- WORK TO BE COMPLETED -
Stop after the line containing "Q: What does optB86b-vdW"; retype every line of the data before it exactly, starting from the first.

- DATA SHOWN -
Q: What does PBEsol give for Bi₃Sb₂S (P3̄m1, No. 164)?
A: The compression modulus is 61 GPa.

Q: What does MACE-MPA-0 (machine-learned potential) give for ZrRu2Sn (Fm-3m) (-0.5% biaxial strain in the (001) plane) (remark: without LO-TO splitting)?
A: The highest phonon wavenumber at q = 0 (without LO–TO splitting) is 214 cm⁻¹.

Q: What does PBEsol give for Cd₃HgS₂Te₂ (P3m1, No. 156) (+2% [0001] uniaxial strain, lateral dimensions fixed)?
A: The energy relative to the unstrained structure is 2.912 meV/atom and the stress along the uniaxial loading direction (positive for tension) is 1.578 GPa.

Q: What does r2SCAN give for SrBi₂HfO₆ (R3, No. 146) (at p = 4 GPa) (remark: without LO-TO splitting)?
A: The highest phonon wavenumber at q = 0 (without LO–TO splitting) is 647 cm⁻¹.

Q: What does HISS give for Ti₄InC₂P (P6̄m2, No. 187)?
A: The calculated energy band gap is 0.00 eV.

Q: What does r2SCAN give for CaAg₂Te₂ (P3̄m1, No. 164)?
A: The second-order elastic constant C13 is 32.52 GPa, the second-order elastic constant C33 is 73.51 GPa, the second-order elastic constant C44 is 12.54 GPa, the νH is 0.346, the longitudinal sound speed in the polycrystalline material is 3.321 km/s and the speed of sound (shear waves, polycrystal) is 1.611 km/s.

Q: What does rigid-ion Morse (force field) give for Mg5Zn2O7 (I4/mmm)?
A: The second-order elastic constant C44 is 109.9 GPa, the νH is 0.251, the longitudinal sound speed in the polycrystalline material is 8.237 km/s, the speed of sound (shear waves, polycrystal) is 4.752 km/s and the Debye characteristic temperature from elastic data is 744.5 K.

Q: What does optB86b-vdW give for cooperite (PtS) ((110)-plane biaxial strain: -2.4%)?
A: The frequency of the lowest Γ-point optical mode (negative values denote imaginary frequencies) is 102.8 cm⁻¹.

Q: What does HSEsol+SOC give for Ta₅Mo₃ (P4/mmm, No. 123)?
A: The electronic density of states near the Fermi level (within about 0.2 eV) is 0.714 states/eV per atom.

Q: What does WC give for V6GaSb (Pm-3)?
A: The electronic density of states near the Fermi level (within about 0.2 eV) is 1.629 states/eV per atom.

Task: estimate the r2SCAN result for HfTiTe₄ (I4̄m2, No. 119).
Answer: electronic density of states near the Fermi level (within about 0.4 eV) 0.520 states/eV per atom

Task: estimate the AM05 result for LuGaAl₂O₆ (R3m, No. 160).
Answer: mean atomic volume 10.6 Å^3/atom

Task: estimate the HSE06 result for Ca3CoC4 (C2/m).
Answer: formation energy -0.01 eV atom⁻¹

Task: estimate the r2SCAN result for ScIr₂Ga (Fm3̄m, No. 225) ((110)-plane biaxial strain: -2%).
Answer: mean atomic volume 14.6 Å^3/atom

Task: estimate the PBEsol result for La₆MoO₁₂ (R3̄, No. 148) (biaxially strained by +1.5% in the (101̄0) plane, cell otherwise fixed).
Answer: static εr 37.3

Q: What does MACE-MPA-0 (machine-learned potential) give for MgIn₂SiN₄ (I4̄2m, No. 121)?
A: The mean atomic volume is 13.2 Å^3/atom.

Q: What does SevenNet-0 (machine-learned potential) give for LiNi₂Sb (Fm3̄m, No. 225)?
A: The mean atomic volume is 13.5 Å^3/atom.

Task: estimate the HISS result for KHCl₂ (I4/mcm, No. 140) (in the KHBr₂ lattice).
Answer: calculated energy band gap 7.00 eV

Q: What does PBEsol give for Mg₃ZnO₄ (Pm3̄m, No. 221) (remark: without LO-TO splitting)?
A: The highest phonon wavenumber at q = 0 (without LO–TO splitting) is 517 cm⁻¹.

Q: What does r2SCAN give for Au4GaAl3 (P4/mmm)?
A: The mean atomic volume is 16.5 Å^3/atom.

Q: What does PET-OMat-S (machine-learned potential) give for ZrIrPtAu (Pmmm)?
A: The modulus of rigidity (Hill average) is 87.95 GPa, the Hill Young's modulus EH is 230.8 GPa, the νH is 0.312, the longitudinal sound speed in the polycrystalline material is 4.390 km/s, the speed of sound (shear waves, polycrystal) is 2.295 km/s and the Debye characteristic temperature from elastic data is 298.5 K.

Task: estimate the PBEsol result for Ti2ZrVGe2 (P-4m2) (-1.5% biaxial strain in the (001) plane, other dimensions held).
Answer: calculated energy band gap 0.00 eV

Task: estimate the PBEsol result for Li₂BaBiP (I4mm, No. 107).
Answer: mean atomic volume 23.5 Å^3/atom

Task: estimate the r2SCAN result for CaO₂ (C2/c, No. 15) (uniaxial strain ∥ [010]: +3%).
Answer: mean atomic volume 12.5 Å^3/atom

Q: What does LDA give for BaSb2As2O11 (R-3m)?
A: The mean atomic volume is 15.1 Å^3/atom.

Task: estimate the AM05 result for IrNiIn₄ (P4/mmm, No. 123) (in the IrNiSn₄ lattice).
Answer: electronic density of states near the Fermi level (within about 0.2 eV) 0.472 states/eV per atom

Task: estimate the MACE-MPA-0 (machine-learned potential) result for In4O5Te (C2/m).
Answer: frequency of the lowest Γ-point optical mode (negative values denote imaginary frequencies) -45.35 cm⁻¹

Task: estimate the r2SCAN+D3(BJ) result for 1T-HfSe₂ (remark: doubtful: two programs disagree under rev-vdW-DF2).
Answer: κL,c(300 K) 2.147 W m-1 K-1

Q: What does r2SCAN give for Y₂NiAg (Amm2, No. 38)?
A: The frequency of the lowest Γ-point optical mode (negative values denote imaginary frequencies) is 97.11 cm⁻¹.

Q: What does PBEsol give for Zn₄STe₃ (P3m1, No. 156)?
A: The second-order elastic constant C13 is 31.40 GPa, the second-order elastic constant C33 is 108.1 GPa, the second-order elastic constant C44 is 20.46 GPa, the νH is 0.304, the longitudinal sound speed in the polycrystalline material is 3.984 km/s and the speed of sound (shear waves, polycrystal) is 2.115 km/s.

Task: estimate the rMS-RPBEl result for Pd5SiP (P4/mmm).
Answer: electronic density of states near the Fermi level (within about 0.2 eV) 0.436 states/eV per atom

Task: estimate the r2SCAN+SOC result for BaLaRu₂Ge₂ (P4mm, No. 99).
Answer: electronic density of states near the Fermi level (within about 0.2 eV) 0.640 states/eV per atom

- RESPONSE AREA -
Q: What does PBEsol give for Bi₃Sb₂S (P3̄m1, No. 164)?
A: The compression modulus is 61 GPa.

Q: What does MACE-MPA-0 (machine-learned potential) give for ZrRu2Sn (Fm-3m) (-0.5% biaxial strain in the (001) plane) (remark: without LO-TO splitting)?
A: The highest phonon wavenumber at q = 0 (without LO–TO splitting) is 214 cm⁻¹.

Q: What does PBEsol give for Cd₃HgS₂Te₂ (P3m1, No. 156) (+2% [0001] uniaxial strain, lateral dimensions fixed)?
A: The energy relative to the unstrained structure is 2.912 meV/atom and the stress along the uniaxial loading direction (positive for tension) is 1.578 GPa.

Q: What does r2SCAN give for SrBi₂HfO₆ (R3, No. 146) (at p = 4 GPa) (remark: without LO-TO splitting)?
A: The highest phonon wavenumber at q = 0 (without LO–TO splitting) is 647 cm⁻¹.

Q: What does HISS give for Ti₄InC₂P (P6̄m2, No. 187)?
A: The calculated energy band gap is 0.00 eV.

Q: What does r2SCAN give for CaAg₂Te₂ (P3̄m1, No. 164)?
A: The second-order elastic constant C13 is 32.52 GPa, the second-order elastic constant C33 is 73.51 GPa, the second-order elastic constant C44 is 12.54 GPa, the νH is 0.346, the longitudinal sound speed in the polycrystalline material is 3.321 km/s and the speed of sound (shear waves, polycrystal) is 1.611 km/s.

Q: What does rigid-ion Morse (force field) give for Mg5Zn2O7 (I4/mmm)?
A: The second-order elastic constant C44 is 109.9 GPa, the νH is 0.251, the longitudinal sound speed in the polycrystalline material is 8.237 km/s, the speed of sound (shear waves, polycrystal) is 4.752 km/s and the Debye characteristic temperature from elastic data is 744.5 K.

Q: What does optB86b-vdW give for cooperite (PtS) ((110)-plane biaxial strain: -2.4%)?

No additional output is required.